Report all lines in the records that hold the string "total".

Exercise materials:
***

DFT results

YMn6Sn6 (P6/mmm) by DFT (r2SCAN) => atomic volume 19.8 Å3/atom
YAsTe (Pnma) by DFT (r2SCAN) => incompressibility 68 GPa
SbTe (P-3m1) by vdW-DF3-opt2 => atomic volume 32.2 Å3/atom
cotunnite HfO2, Co dopant on a Hf site by derived from HSE06, and from the study of a defect (r²SCAN, against HSE06's band edges) => separation of the Co acceptor level E_A from the nearer of E_V and E_C 1.21 eV
CaW31 (Fm-3m), without spin polarization by DFT (r2SCAN) => ΔE_f 0.11 eV atom⁻¹
Nb2Te3 (C2/m), B interstitial by r²SCAN+rVV10 => binding energy of a single interstitial B atom -1.26 eV, ΔV_rel(B_i) 47.4 Å^3, total magnetic moment of the cell with one extra B atom relative to the pristine cell 0.00 Bohr magnetons
Ta40Ge24C (Imm2), without spin polarization by DFT (r2SCAN) => density ρ 14.01 g/cc, energy of cohesion 6.81 eV atom⁻¹, D(E_F) 0.423 per eV per atom
Ga8Nb7SbO32 (20-1) surface (Cm) by DFT (r2SCAN) => surface energy γ 0.76 J/m²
First-principles data

Within DFT (PBE), TiSnS4 in I-4m2 is found to have a formation enthalpy of -0.63 eV atom⁻¹.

First-principles data

| Formula | Space group | Case | Theory | Remark | Result | observed |
|---|---|---|---|---|---|---|
| extra F atom at an interstitial site in an m-ZrO2(010) stack between TiN(001) electrodes, O-enriched by 5.5 per nm² | - | 2.1 Å from the outermost atomic plane of the electrode at interface 1, 9.2×10¹³ cm⁻² | PBEsol | one site in one model | number of Bader electrons that the electrode gains from the defect -0.64; Bader charge of the F atom -0.75 e | - |
| Si4O5N2 (amorphous) | - | one Ar atom, one amorphous cell, at its Si7N3O4 ring bottleneck, nearest atom 2.16 Å from the center in the gas-free matrix, minimum penetrant–matrix distance Ar–O 2.50 Å | rev-vdW-DF2 on r²SCAN+rVV10 geometries | not checked against measurements; a learned potential made the glass | barrier to permeation (highest point of the easiest path through the glass, relative to the free gas) 2.53 eV; barrier to diffusion (highest point of the easiest path through the glass, relative to the lowest site) 2.46 eV | - |
| Ni3Si2 | Cmcm | - | rev-vdW-DF2 | - | formation energy -0.50 eV per atom | Ni3Si2 (orthorhombic, Cmc21): formation enthalpy -224 kJ/mol (298 K) |
| a-InGaZnO4 (low density, 5.24 g/cc) | - | In atom (bonded to 5 O; 2.67 Å from the defect) at interstitial H (charge +1; as a hydroxyl; nearest metals Zn at 2.4 Å, In at 2.5 Å, In at 2.7 Å, In at 2.7 Å and Zn at 3.6 Å) | LAK on r²SCAN geometries | such values missed their lab check, which had only other elements; a learned potential made the glass | quadrupole coupling C_Q of ¹¹⁵In 171 MHz | - |
| gas-phase reaction GeI3 → GeI2 + I | - | - | r²SCAN-D4//PBE0-D3(BJ) | - | bond dissociation enthalpy at 298 K 117.6 kJ/mol | - |
| isolated Re atom on defective free-standing ML 1H-MoS2 (one V_S, upper S sublayer) | - | - | r²SCAN+rVV10 | this method missed its lab check | energy relative to bulk Re (at the transition state for passing through) 6.74 eV; energy relative to an adatom on the pristine sheet (at the transition state for passing through) 0.47 eV | - |
| WC | P-6m2 | randomly distributed substitutional S on C sites, 6% of C sites, equivalent to 2.9 per 100 total lattice sites | PBEsol | - | typical distance from S to the nearest S 5.24 Å; typical distance from S to the nearest C 2.84 Å; typical distance from S to the nearest W 2.29 Å; typical distance from C to the nearest C 2.84 Å; typical distance from C to the nearest W 2.17 Å; typical distance from W to the nearest W 2.81 Å | - |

***

Result for this exercise:
Nb2Te3 (C2/m), B interstitial by r²SCAN+rVV10 => binding energy of a single interstitial B atom -1.26 eV, ΔV_rel(B_i) 47.4 Å^3, total magnetic moment of the cell with one extra B atom relative to the pristine cell 0.00 Bohr magnetons
| WC | P-6m2 | randomly distributed substitutional S on C sites, 6% of C sites, equivalent to 2.9 per 100 total lattice sites | PBEsol | - | typical distance from S to the nearest S 5.24 Å; typical distance from S to the nearest C 2.84 Å; typical distance from S to the nearest W 2.29 Å; typical distance from C to the nearest C 2.84 Å; typical distance from C to the nearest W 2.17 Å; typical distance from W to the nearest W 2.81 Å | - |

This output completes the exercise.